Exercise aim:
Compute how many lines in the entries below contain "alone", and output nothing but the number.
+--
Relaxed surfaces of Nb4N5 (I4/m)

Miller indices refer to the conventional cell with roughly a = 6.9 Å, c = 4.3 Å. A slab's termination, or an adsorbate's site, needn't be the most stable one. Unless it was free, the lattice is the bulk crystal's, which may come from another functional.

A (001) slab (20 N and 16 Nb atoms), relaxed in r2SCAN:
36
Lattice="6.8792 0 0 0 6.8792 0 0 0 21.1997" pbc="T T F"
N 0 0 7.2
N 4.114 1.269 7.303
N 1.269 2.766 7.303
N 5.61 4.114 7.303
N 2.766 5.61 7.303
Nb 2.063 0.859 7.499
Nb 6.021 2.063 7.499
Nb 0.859 4.816 7.499
Nb 4.816 6.021 7.499
N 2.125 0.639 9.524
Nb 4.129 1.503 9.464
N 6.24 2.125 9.524
Nb 1.503 2.75 9.464
N 3.44 3.44 9.531
Nb 5.376 4.129 9.464
N 0.639 4.754 9.524
Nb 2.75 5.376 9.464
N 4.754 6.24 9.524
N 0 0 11.668
Nb 1.937 0.689 11.736
N 4.078 1.314 11.676
Nb 6.19 1.937 11.736
N 1.314 2.801 11.676
N 5.565 4.078 11.676
Nb 0.689 4.942 11.736
N 2.801 5.565 11.676
Nb 4.942 6.19 11.736
Nb 4.298 1.377 13.701
Nb 1.377 2.581 13.701
Nb 5.503 4.298 13.701
Nb 2.581 5.503 13.701
N 2.17 0.674 13.896
N 6.205 2.17 13.896
N 0.674 4.709 13.896
N 4.709 6.205 13.896
N 3.44 3.44 14

A (001) slab with H added as an adsorbate (1 H, 20 N and 16 Nb atoms), relaxed in r2SCAN with the first 18 atoms held:
37
Lattice="6.8792 0 0 0 6.8792 0 0 0 21.1997" pbc="T T F"
N 0 0 5.95
N 4.114 1.269 6.053
N 1.269 2.766 6.053
N 5.61 4.114 6.053
N 2.766 5.61 6.053
Nb 2.063 0.859 6.249
Nb 6.021 2.063 6.249
Nb 0.859 4.816 6.249
Nb 4.816 6.021 6.249
Nb 4.129 1.503 8.214
Nb 1.503 2.75 8.214
Nb 5.376 4.129 8.214
Nb 2.75 5.376 8.214
N 2.125 0.639 8.274
N 6.24 2.125 8.274
N 3.44 3.44 8.281
N 0.639 4.754 8.274
N 4.754 6.24 8.274
N 0 0 10.397
N 4.074 1.321 10.429
N 1.32 2.805 10.429
N 5.559 4.074 10.429
N 2.805 5.559 10.429
Nb 1.941 0.691 10.476
Nb 6.188 1.941 10.476
Nb 0.691 4.938 10.476
Nb 4.938 6.188 10.476
Nb 4.328 1.293 12.455
Nb 1.293 2.551 12.455
Nb 5.587 4.328 12.454
Nb 2.551 5.587 12.455
N 2.164 0.689 12.668
N 6.191 2.165 12.668
N 0.688 4.715 12.668
N 4.715 6.191 12.668
N 3.439 3.439 12.979
H 3.44 3.44 14.006

A (001) slab with H added as an adsorbate (1 H, 20 N and 16 Nb atoms), relaxed in r2SCAN with the first 18 atoms held:
37
Lattice="6.8792 0 0 0 6.8792 0 0 0 21.1997" pbc="T T F"
N 0 0 5.95
N 4.114 1.269 6.053
N 1.269 2.766 6.053
N 5.61 4.114 6.053
N 2.766 5.61 6.053
Nb 2.063 0.859 6.249
Nb 6.021 2.063 6.249
Nb 0.859 4.816 6.249
Nb 4.816 6.021 6.249
Nb 4.129 1.503 8.214
Nb 1.503 2.75 8.214
Nb 5.376 4.129 8.214
Nb 2.75 5.376 8.214
N 2.125 0.639 8.274
N 6.24 2.125 8.274
N 3.44 3.44 8.281
N 0.639 4.754 8.274
N 4.754 6.24 8.274
N 0.025 0.019 10.411
Nb 1.954 0.708 10.393
N 4.065 1.329 10.447
N 1.322 2.802 10.393
N 5.58 4.094 10.408
N 2.824 5.569 10.434
Nb 6.185 1.94 10.482
Nb 0.688 4.959 10.484
Nb 4.968 6.206 10.496
Nb 1.372 2.785 12.402
Nb 2.707 5.306 12.427
Nb 4.321 1.425 12.475
Nb 5.596 4.288 12.452
N 2.137 0.69 12.641
N 6.219 2.163 12.643
N 4.69 6.22 12.639
N 0.691 4.809 12.698
N 3.482 3.426 12.767
H 1.293 0.371 13.126

A (001) slab (20 N and 16 Nb atoms), relaxed in HSE06+D4 with the first 18 atoms held:
36
Lattice="6.8792 0 0 0 6.8792 0 0 0 21.1997" pbc="T T F"
N 0 0 5.95
N 4.114 1.269 6.053
N 1.269 2.766 6.053
N 5.61 4.114 6.053
N 2.766 5.61 6.053
Nb 2.063 0.859 6.249
Nb 6.021 2.063 6.249
Nb 0.859 4.816 6.249
Nb 4.816 6.021 6.249
Nb 4.129 1.503 8.214
Nb 1.503 2.75 8.214
Nb 5.376 4.129 8.214
Nb 2.75 5.376 8.214
N 2.125 0.639 8.274
N 6.24 2.125 8.274
N 3.44 3.44 8.281
N 0.639 4.754 8.274
N 4.754 6.24 8.274
N 0 0 10.409
N 4.089 1.306 10.392
N 1.306 2.791 10.392
N 5.574 4.089 10.392
N 2.791 5.574 10.392
Nb 1.931 0.683 10.454
Nb 6.196 1.931 10.454
Nb 0.683 4.948 10.454
Nb 4.948 6.196 10.454
Nb 4.328 1.371 12.392
Nb 1.371 2.551 12.392
Nb 5.508 4.328 12.392
Nb 2.551 5.508 12.392
N 2.189 0.679 12.593
N 6.2 2.189 12.593
N 0.679 4.69 12.593
N 4.69 6.2 12.593
N 3.44 3.44 12.655

A (001) slab with H added as an adsorbate (1 H, 20 N and 16 Nb atoms), relaxed in HSE06+D4 with the first 18 atoms held:
37
Lattice="6.8792 0 0 0 6.8792 0 0 0 21.1997" pbc="T T F"
N 0 0 5.95
N 4.114 1.269 6.053
N 1.269 2.766 6.053
N 5.61 4.114 6.053
N 2.766 5.61 6.053
Nb 2.063 0.859 6.249
Nb 6.021 2.063 6.249
Nb 0.859 4.816 6.249
Nb 4.816 6.021 6.249
Nb 4.129 1.503 8.214
Nb 1.503 2.75 8.214
Nb 5.376 4.129 8.214
Nb 2.75 5.376 8.214
N 2.125 0.639 8.274
N 6.24 2.125 8.274
N 3.44 3.44 8.281
N 0.639 4.754 8.274
N 4.754 6.24 8.274
N 0 0 10.379
Nb 1.937 0.684 10.441
N 4.086 1.313 10.396
Nb 6.195 1.937 10.441
N 1.313 2.793 10.396
N 5.566 4.086 10.396
Nb 0.684 4.942 10.441
N 2.794 5.566 10.396
Nb 4.942 6.195 10.441
Nb 4.351 1.286 12.396
Nb 1.286 2.528 12.397
Nb 5.594 4.352 12.396
Nb 2.527 5.594 12.396
N 2.176 0.694 12.611
N 6.185 2.177 12.611
N 0.694 4.703 12.611
N 4.703 6.185 12.61
N 3.439 3.439 12.864
H 3.44 3.44 13.89

Relaxed structures: Rh(001) on MoN(0001) (δ-MoN structure)

The metal film is strained to fit the substrate, and the learned potential PET-MAD placed it. DFT then relaxed the substrate's upper half and the film's two nearest planes, with the rest of the film rigid.

The substrate's slab alone (64 Mo and 64 N atoms), relaxed in r2SCAN+rVV10:
128
Lattice="11.4469 0 0 -5.7234 9.9133 0 0 0 28.7773" pbc="T T F"
N 1.433 0.835 5.507
N 4.284 0.833 5.5
N 7.156 0.835 5.507
N 10.008 0.833 5.5
N 2.853 3.297 5.509
N 8.576 3.297 5.509
N -1.429 5.792 5.507
N 1.422 5.79 5.5
N 4.294 5.792 5.507
N 7.146 5.79 5.5
N -0.009 8.253 5.509
N 5.715 8.253 5.509
Mo 2.859 0.045 6.61
Mo 8.582 0.045 6.61
Mo 1.474 2.451 6.612
Mo 4.248 2.454 6.607
Mo 7.197 2.451 6.612
Mo 9.972 2.454 6.607
Mo -0.003 5.002 6.61
Mo 5.72 5.002 6.61
Mo -1.388 7.408 6.612
Mo 1.387 7.411 6.607
Mo 4.335 7.408 6.612
Mo 7.11 7.411 6.607
Mo 5.722 0 6.669
Mo 11.445 0 6.669
Mo 2.86 4.957 6.669
Mo 8.584 4.957 6.669
N 0.003 3.298 7.914
N 5.727 3.298 7.914
N -2.859 8.255 7.914
N 2.865 8.255 7.914
N 1.44 0.82 8.093
N 4.271 0.84 8.061
N 7.164 0.82 8.093
N 9.994 0.84 8.061
N 2.863 3.303 8.106
N 8.586 3.303 8.106
N -1.422 5.777 8.093
N 1.409 5.797 8.061
N 4.302 5.777 8.093
N 7.133 5.797 8.061
N 0.001 8.26 8.106
N 5.724 8.26 8.106
Mo 1.321 2.517 9.449
Mo 7.044 2.517 9.449
Mo -1.541 7.473 9.449
Mo 4.182 7.473 9.449
Mo 5.654 0.058 9.484
Mo 11.377 0.058 9.484
Mo -1.311 2.506 9.453
Mo 4.413 2.506 9.453
Mo 0.048 4.83 9.457
Mo 5.772 4.83 9.457
Mo 2.792 5.015 9.484
Mo 8.515 5.015 9.484
Mo -4.173 7.462 9.453
Mo 1.551 7.462 9.453
Mo -2.813 9.787 9.457
Mo 2.91 9.787 9.457
N 2.862 1.652 10.747
N 8.585 1.652 10.747
N 0 6.609 10.747
N 5.723 6.609 10.747
N 0 1.651 10.925
N 5.723 1.651 10.925
N -1.432 4.131 10.925
N 1.432 4.131 10.925
N 4.292 4.131 10.925
N 7.155 4.131 10.925
N -2.862 6.608 10.925
N 2.862 6.608 10.925
N -4.293 9.088 10.925
N -1.43 9.088 10.925
N 1.43 9.088 10.925
N 4.293 9.088 10.925
Mo 2.843 0.135 12.288
Mo 8.567 0.135 12.288
Mo 1.479 2.418 12.268
Mo 4.227 2.41 12.273
Mo 7.202 2.418 12.268
Mo 9.95 2.41 12.273
Mo -2.834 4.944 12.286
Mo 2.889 4.944 12.286
Mo -0.018 5.091 12.288
Mo 5.705 5.091 12.288
Mo -1.383 7.374 12.268
Mo 1.365 7.367 12.273
Mo 4.341 7.374 12.268
Mo 7.088 7.367 12.273
Mo -5.696 9.9 12.286
Mo 0.027 9.9 12.286
N 4.307 0.839 13.704
N 10.031 0.839 13.704
N -0.009 3.325 13.673
N 5.715 3.325 13.673
N 1.445 5.795 13.704
N 7.169 5.795 13.704
N -2.871 8.281 13.673
N 2.853 8.281 13.673
N 1.425 0.839 13.761
N 7.149 0.839 13.761
N -1.436 5.796 13.761
N 4.287 5.796 13.761
Mo 1.454 2.534 14.991
Mo 7.177 2.534 14.991
Mo -1.408 7.49 14.991
Mo 4.315 7.49 14.991
Mo 2.899 0.019 15.077
Mo 8.623 0.019 15.077
Mo -0.02 0.053 15.109
Mo 5.704 0.053 15.109
Mo -1.427 2.472 15.075
Mo 4.296 2.472 15.075
Mo -2.881 5.009 15.109
Mo 0.038 4.976 15.077
Mo 2.842 5.009 15.109
Mo 5.761 4.976 15.077
Mo -4.289 7.429 15.075
Mo 1.434 7.429 15.075
N 2.855 3.319 16.066
N 8.579 3.319 16.066
N -0.007 8.276 16.066
N 5.717 8.276 16.066
N 4.299 0.86 16.213
N 10.022 0.86 16.213
N 1.437 5.816 16.213
N 7.16 5.816 16.213

The strained film alone (60 Rh atoms), relaxed in r2SCAN+rVV10:
60
Lattice="11.4469 0 0 -5.7234 9.9133 0 0 0 28.7773" pbc="T T F"
Rh 2.781 1.339 18.607
Rh 6.596 1.339 18.607
Rh 10.412 1.339 18.607
Rh 0.873 3.322 18.607
Rh 4.689 3.322 18.607
Rh 8.504 3.322 18.607
Rh -1.035 5.304 18.607
Rh 2.781 5.304 18.607
Rh 6.596 5.304 18.607
Rh -2.943 7.287 18.607
Rh 0.873 7.287 18.607
Rh 4.689 7.287 18.607
Rh -4.85 9.27 18.607
Rh -1.035 9.27 18.607
Rh 2.781 9.27 18.607
Rh 0.87 1.339 20.369
Rh 4.686 1.339 20.369
Rh 8.502 1.339 20.369
Rh -1.038 3.321 20.369
Rh 2.778 3.321 20.369
Rh 6.594 3.321 20.369
Rh -2.945 5.304 20.369
Rh 0.87 5.304 20.369
Rh 4.686 5.304 20.369
Rh -1.038 7.287 20.369
Rh 2.778 7.287 20.369
Rh 6.594 7.287 20.369
Rh -2.945 9.269 20.369
Rh 0.87 9.269 20.369
Rh 4.686 9.269 20.369
Rh 2.779 1.339 22.217
Rh 6.594 1.339 22.217
Rh 10.41 1.339 22.217
Rh 0.871 3.322 22.217
Rh 4.687 3.322 22.217
Rh 8.502 3.322 22.217
Rh -1.037 5.304 22.217
Rh 2.779 5.304 22.217
Rh 6.594 5.304 22.217
Rh -2.945 7.287 22.217
Rh 0.871 7.287 22.217
Rh 4.687 7.287 22.217
Rh -4.852 9.27 22.217
Rh -1.037 9.27 22.217
Rh 2.779 9.27 22.217
Rh 0.871 1.339 24.111
Rh 4.687 1.339 24.111
Rh 8.502 1.339 24.111
Rh -1.037 3.322 24.111
Rh 2.779 3.322 24.111
Rh 6.594 3.322 24.111
Rh -2.945 5.304 24.111
Rh 0.871 5.304 24.111
Rh 4.687 5.304 24.111
Rh -1.037 7.287 24.111
Rh 2.779 7.287 24.111
Rh 6.594 7.287 24.111
Rh -2.945 9.27 24.111
Rh 0.871 9.27 24.111
Rh 4.687 9.27 24.111
Relaxed surfaces of Pt2As (P63/mmc)

Miller indices refer to the conventional cell with roughly a = 3.6 Å, c = 9.1 Å. A slab's termination, or an adsorbate's site, needn't be the most stable one. Unless it was free, the lattice is the bulk crystal's, which may come from another functional.

A (11-22) slab (14 As and 28 Pt atoms), relaxed in r2SCAN with the first 14 atoms held:
42
Lattice="6.2503 0 0 0 9.7675 0 0 0 25.3005" pbc="T T F"
As 3.125 4.326 10.974
As 0 9.21 10.974
Pt 2.083 0.726 11.484
Pt 1.042 5.609 11.484
Pt 4.167 2.376 12.14
Pt 5.209 7.26 12.14
As 0 3.659 12.65
As 3.125 8.543 12.65
Pt 5.209 0.059 13.161
Pt 4.167 4.943 13.161
Pt 1.042 1.709 13.817
Pt 2.083 6.593 13.817
As 3.125 2.993 14.327
As 0 7.877 14.327
As 6.14 2.331 7.47
As 3.235 7.215 7.47
Pt 0.789 0.157 8.063
Pt 2.208 2.485 8.121
Pt 2.336 5.041 8.063
Pt 0.917 7.369 8.121
Pt 4.571 3.701 8.766
Pt 4.805 8.584 8.766
As 2.961 0.422 9.173
As 0.164 5.306 9.173
Pt 5.263 1.339 9.844
Pt 4.112 6.223 9.844
Pt 1.022 3.053 10.519
Pt 2.103 7.937 10.519
Pt 1.022 4.265 14.782
Pt 2.103 9.149 14.782
Pt 4.112 1.096 15.456
Pt 5.263 5.98 15.456
As 0.164 2.013 16.128
As 2.961 6.896 16.128
Pt 4.571 3.618 16.534
Pt 4.805 8.502 16.534
Pt 2.336 2.278 17.237
Pt 2.208 4.834 17.18
Pt 0.789 7.162 17.237
Pt 0.917 9.718 17.18
As 3.235 0.104 17.83
As 6.14 4.987 17.83

A (10-12) slab (20 As and 40 Pt atoms), relaxed in r2SCAN with the first 24 atoms held:
60
Lattice="7.2172 0 0 0 11.0204 0 0 0 27.0895" pbc="T T F"
As 0 2.062 11.325
As 3.609 2.062 11.325
Pt 1.804 3.79 11.251
Pt 5.413 3.79 11.251
As 1.804 7.572 11.325
As 5.413 7.572 11.325
Pt 0 5.843 11.4
Pt 3.609 5.843 11.4
Pt 0 10.763 12.258
Pt 3.609 10.763 12.258
Pt 0 8.119 12.967
Pt 3.609 8.119 12.967
Pt 0 2.018 13.825
Pt 3.609 2.018 13.825
As 1.804 0.289 13.899
As 5.413 0.289 13.899
As 0 5.799 13.899
As 3.609 5.799 13.899
Pt 1.804 4.071 13.974
Pt 5.413 4.071 13.974
Pt 1.804 8.99 14.832
Pt 5.413 8.99 14.832
Pt 1.804 6.346 15.54
Pt 5.413 6.346 15.54
As 0.003 8.362 7.904
Pt 3.598 0.704 8.009
Pt 0.028 2.428 7.955
Pt 3.62 5.362 8.497
Pt 0.004 10.706 8.631
Pt 7.212 5.846 8.708
As 1.662 4.078 8.794
As 5.565 4.053 8.767
Pt 2.14 7.569 8.83
Pt 5.082 7.58 8.835
As 3.606 9.599 8.9
Pt 1.794 1.454 9.749
Pt 5.423 1.483 9.722
Pt 1.76 9.851 10.48
Pt 5.462 9.864 10.47
Pt 1.811 0.283 16.337
As 5.413 3.771 16.337
Pt 5.403 0.42 16.38
As 3.637 9.588 16.469
As 7.189 9.598 16.473
Pt 0.252 2.467 16.561
Pt 3.351 2.478 16.559
As 1.803 4.485 17.077
Pt 0.088 7.309 17.334
Pt 3.521 7.306 17.33
Pt 4.013 4.724 18.189
Pt 6.806 4.725 18.183
Pt 0.325 9.766 18.89
Pt 3.272 9.776 18.885
As 3.726 2.337 19.038
As 7.09 2.345 19.046
Pt 5.412 0.599 19.106
Pt 1.796 0.959 19.09
Pt 5.411 6.923 19.067
As 1.807 7.766 19.073
As 5.403 9.18 19.966

A (11-21) slab (12 As and 24 Pt atoms), relaxed in r2SCAN:
36
Lattice="6.2503 0 0 3.1251 9.2541 0 0 0 24.4918" pbc="T T F"
As 6.854 4.157 7.414
Pt 1.076 1.799 7.951
Pt 3.006 4.076 8.038
As 6.483 7.982 8.06
Pt 5.134 5.815 8.338
Pt 4.173 8.397 8.49
Pt 5.098 0.548 8.906
As 3.116 1.92 9.132
Pt 5.367 3.3 9.372
Pt 7.474 5.038 9.814
As 3.272 6.492 9.866
Pt 7.256 7.719 10.359
Pt 2.073 0.184 10.815
As 6.239 1.576 10.947
Pt 2.133 2.901 11.213
Pt 4.176 4.608 11.478
As 6.257 5.908 11.744
Pt 4.144 7.3 12.051
Pt 8.357 9.097 12.441
As 3.118 1.235 12.748
Pt 5.2 2.536 13.014
Pt 7.242 4.242 13.279
As 3.136 5.567 13.544
Pt 7.303 6.959 13.677
Pt 5.245 8.678 14.133
As 6.104 0.651 14.626
Pt 1.902 2.106 14.678
Pt 4.009 3.843 15.12
As 6.259 5.223 15.359
Pt 4.278 6.595 15.586
Pt 8.328 8 16.002
Pt 4.241 1.328 16.154
As 6.018 8.415 16.432
Pt 6.369 3.067 16.454
Pt 2.049 5.345 16.541
As 2.521 2.987 17.078

A (0001) slab (8 As and 16 Pt atoms), relaxed in r2SCAN with the first 14 atoms held:
24
Lattice="3.6086 0 0 0 6.2503 0 0 0 32.373" pbc="T T F"
As 0 0 11.648
As 1.804 3.125 11.648
Pt 0 2.083 13.029
Pt 1.804 5.209 13.029
Pt 1.804 1.042 14.805
Pt 0 4.167 14.805
As 0 0 16.186
As 1.804 3.125 16.186
Pt 1.804 1.042 17.568
Pt 0 4.167 17.568
Pt 0 2.083 19.344
Pt 1.804 5.209 19.344
As 0 0 20.725
As 1.804 3.125 20.725
As 0 0.051 7.775
Pt 1.804 1.442 8.437
Pt 0 4.089 8.583
Pt 1.804 5.247 10.235
Pt 0 2.12 10.305
Pt 0 2.122 22.138
Pt 1.804 5.245 22.068
Pt 1.804 0.964 23.79
Pt 0 4.567 23.936
As 1.804 3.177 24.598

A (10-11) slab (30 As and 60 Pt atoms), relaxed in r2SCAN with the first 42 atoms held:
90
Lattice="9.7675 0 0 -1.9998 10.6395 0 0 0 29.0373" pbc="T T F"
Pt 2.059 0.387 11.5
As 4.993 2.774 11.542
Pt 1.392 3.933 11.5
As 4.326 6.321 11.542
Pt 0.726 7.48 11.5
As 3.659 9.867 11.542
As 0.109 0.02 13.02
As -0.558 3.567 13.02
As -1.224 7.113 13.02
Pt 3.042 2.408 13.063
Pt 2.376 5.954 13.063
Pt 1.709 9.501 13.063
Pt 7.926 1.49 13.555
Pt 7.26 5.036 13.555
Pt 6.593 8.583 13.555
Pt 5.609 2.89 13.962
Pt 4.943 6.437 13.962
Pt 4.276 9.983 13.962
As 4.326 0.813 14.497
Pt 0.726 1.972 14.454
As 3.659 4.36 14.497
Pt 0.059 5.519 14.454
As 2.993 7.906 14.497
Pt -0.608 9.065 14.454
Pt 2.376 0.447 16.018
As 8.543 1.606 15.975
Pt 1.709 3.993 16.018
As 7.877 5.152 15.975
Pt 1.043 7.54 16.018
As 7.21 8.699 15.975
Pt 6.593 3.075 16.51
Pt 5.926 6.622 16.51
Pt 5.26 10.168 16.51
Pt 4.943 0.929 16.917
Pt 4.276 4.476 16.917
Pt 3.61 8.022 16.917
Pt 0.059 0.011 17.409
Pt -0.608 3.558 17.409
Pt -1.274 7.104 17.409
As 2.993 2.398 17.452
As 2.326 5.945 17.452
As 1.66 9.491 17.452
As 1.903 0.38 7.081
As -0.196 6.913 7.121
As 5.164 1.42 7.895
Pt 0.019 1.974 7.902
Pt 7.982 9.463 7.946
Pt -0.667 4.614 7.994
Pt 7.286 6.744 8.008
Pt 7.176 2.793 8.141
Pt 3.399 9.673 8.138
Pt 4.327 6.518 8.201
Pt 0.903 8.957 8.182
Pt 7.794 0.287 8.319
Pt 2.793 2.205 8.438
Pt 1.733 6.1 8.483
As 5.622 8.514 8.471
As 5.915 4.773 8.557
Pt 3.677 4.372 9.95
Pt 4.367 0.815 10.15
As 0.971 2.049 10.066
As 0.099 5.476 10.123
Pt 2.983 7.897 10.136
As -0.579 9.077 10.106
Pt 8.563 3.37 10.644
Pt 7.919 6.972 10.66
Pt 7.25 10.611 10.663
Pt 6.92 1.284 10.97
Pt 6.254 4.849 11.015
Pt 5.622 8.402 10.973
Pt -0.267 9.209 18.847
As 5.937 6.587 18.911
As 6.003 10.114 18.948
As 6.279 2.728 18.953
Pt 0.455 5.447 18.954
Pt 1.248 2.704 19.176
Pt 4.913 4.569 19.644
Pt 4.575 8.357 19.715
Pt 5.946 0.413 19.842
Pt 3.814 2.03 19.829
Pt 2.847 6.428 19.813
Pt 8.486 2.99 19.999
Pt 7.729 5.466 20.008
Pt 7.306 8.268 20.041
Pt 2.133 9.087 19.995
Pt 0.03 0.444 20.273
As -0.281 7.194 20.475
As 2.495 0.184 20.643
As 2.67 4.111 20.618
As 7.763 1.215 21.384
+--
Task result:
2